## Aim of the task
Keeping every word the same, return the listing from its first line until the line holding "[r2SCAN] Mg5SrP4 (space" has been returned as well.

## Material for this task
Simulation summary

[r2SCAN] Mg5SrP4 (space group P-3m1, trigonal): a = 4.222 Å, lattice parameter c = 13.80 Å, density = 2.597 g/cc, average nearest-neighbor distance ⟨dNN⟩ = 2.644 Å
[SCAN] Cu2ScYGe2 (space group P3m1, trigonal) (remark: doubtful: it includes the strain energy of another functional's geometry): E_f = -0.78 eV per atom
[HISS] Mo2RhPt (space group Pmmm): theoretical electronic band gap = 0.00 eV
[HSEsol] Ti2In (space group Cmcm) (remark: without LO-TO splitting): maximum zone-center phonon frequency (no LO-TO splitting) = 297 cm⁻¹
[HSE06] Ag2Au2CaBa (space group P-3m1, trigonal): theoretical electronic band gap = 0.00 eV
[AM05] TaSnGe2 (space group Pmc21, orthorhombic): E_f = 0.27 eV per atom
[AM05] AlCsSe3 (space group Cc, monoclinic), -0.8% biaxial strain in the (001) plane: volume = 33.7 Å³ per atom
[PBEsol+D3(BJ)] Na5HBr3F (space group Cm, monoclinic): theoretical electronic band gap = 3.85 eV
[vdW-DF-cx] CrHfSi2C4 (space group P3m1, trigonal), on the lattice of HfTaSi2C4: largest local spin magnetic moment μ_spin = 1.956 Bohr magnetons
[PBEsol] Zn2CdTe3 (space group Cc, monoclinic), +1.5% biaxial strain in the (001) plane, other dimensions held: lowest Γ-point phonon frequency excluding acoustic modes (imaginary reported as negative) = 36.55 cm⁻¹
[WC] Mg2CaP2 (space group P-3m1, trigonal): effective mass of electrons = 0.40 m0
[HSE06] Zn3Pt2Sc (space group P6/mmm, hexagonal): DOS within ~0.2 eV of EF = 0.499 states/eV per atom, GH = 50.71 GPa, E_VRH = 135.5 GPa, elastic constant C11 = 193.1 GPa, elastic constant C12 = 108.9 GPa, elastic constant C13 = 90.89 GPa
[HSE06] Zn2CdHgTe4 (space group P-4m2, tetragonal) (remark: doubtful: it includes the strain energy of another functional's geometry): E_f = -0.51 eV per atom
[HSE06+D3(BJ)] Ge2Te2SSe (space group Cm, monoclinic): E_mix (ref. Ge2S3Se and Ge2Te3Se, both Cm) = 16.93 meV/atom
[TASK] ScLi2O2F (space group P-3m1, trigonal) (remark: doubtful): effective mass of electrons = 1.42 m0
[PBEsol] Mg4CsSb3 (space group P4/mmm, tetragonal): E_f = -0.50 eV per atom
[HSEsol] Ru5Pt3 (space group Amm2): DOS within ~0.2 eV of EF = 0.893 states/eV per atom
[PBEsol] Si4GeC3 (space group P-43m, cubic): volume = 12.6 Å³ per atom
[r2SCAN] NbHfF6 (space group Fm-3m, cubic) (remark: doubtful: a missing or small moment may come from starting with too little spin, or none): lowest Γ-point phonon frequency excluding acoustic modes (imaginary reported as negative) = 66.38 cm⁻¹
[LDA] ScZn2SbS5O (space group P1): effective mass of electrons = 0.99 m0
[r²SCAN0] Rb2SiP2 (space group Ibam, orthorhombic): theoretical lowest direct bandgap = 3.436 eV
[SevenNet-l3i5 (machine-learned potential)] PtPd5Fe2 (space group I4/mmm, tetragonal): E_f = -0.15 eV per atom
[PET-OMAD-S (machine-learned potential)] Ca2BN2Cl (space group R-3m, rhombohedral): B0 = 59 GPa
[r²SCAN+D3(BJ)] Ca3Sb2S4Te2 (space group R-3m), -1.5% biaxial strain in the (0001) plane: volume = 25.7 Å³ per atom
[PBEsol] BaIn2 (space group Imma) (remark: without LO-TO splitting): maximum zone-center phonon frequency (no LO-TO splitting) = 141 cm⁻¹
[HSE06] HgBeS2 (space group P-4m2, tetragonal), -2.25% uniaxial strain along [001]: theoretical lowest direct bandgap = 2.057 eV
[r²SCAN+rVV10] GaIr3Y2 (space group R-3m, rhombohedral): DOS within ~0.2 eV of EF = 0.533 states/eV per atom
[r²SCAN+D3(BJ)-ATM] Hf3TaN4 (space group Pmm2): DOS within ~0.2 eV of EF = 0.309 states/eV per atom
[r2SCAN] TaRh (space group Cmcm): DOS within ~0.2 eV of EF = 0.661 states/eV per atom, Fermi-surface average of vF = 3.905 10⁵ m/s, isotropically averaged Drude plasma energy = 4.465 eV, direction-averaged ρλ = 11.75 10⁻¹⁶ Ω m²
[PET-OMAD-S+D3(BJ) (machine-learned potential)] InAlN2 (space group R-3m), +3.6% biaxial strain in the (0001) plane: lattice thermal conductivity (κxx + κyy + κzz)/3 at 300 K = 6.779 W/mK, κL (⊥ c, 300 K) = 5.904 W/mK, lattice thermal conductivity in the c direction at 300 K = 8.528 W/mK, mean phonon thermal conductivity κph at 300 K, excluding phonon-isotope scattering = 6.782 W/mK
[SCAN0] Mg3HgO4 (space group Pmmm): theoretical electronic band gap = 2.29 eV
[HSE06] CdCaGe (space group P4/nmm, tetragonal): DOS within ~0.2 eV of EF = 0.136 states/eV per atom, GH = 31.81 GPa, E_VRH = 79.11 GPa, elastic constant C11 = 101.4 GPa, elastic constant C12 = 20.67 GPa, elastic constant C13 = 30.33 GPa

## Reply
Simulation summary

[r2SCAN] Mg5SrP4 (space group P-3m1, trigonal): a = 4.222 Å, lattice parameter c = 13.80 Å, density = 2.597 g/cc, average nearest-neighbor distance ⟨dNN⟩ = 2.644 Å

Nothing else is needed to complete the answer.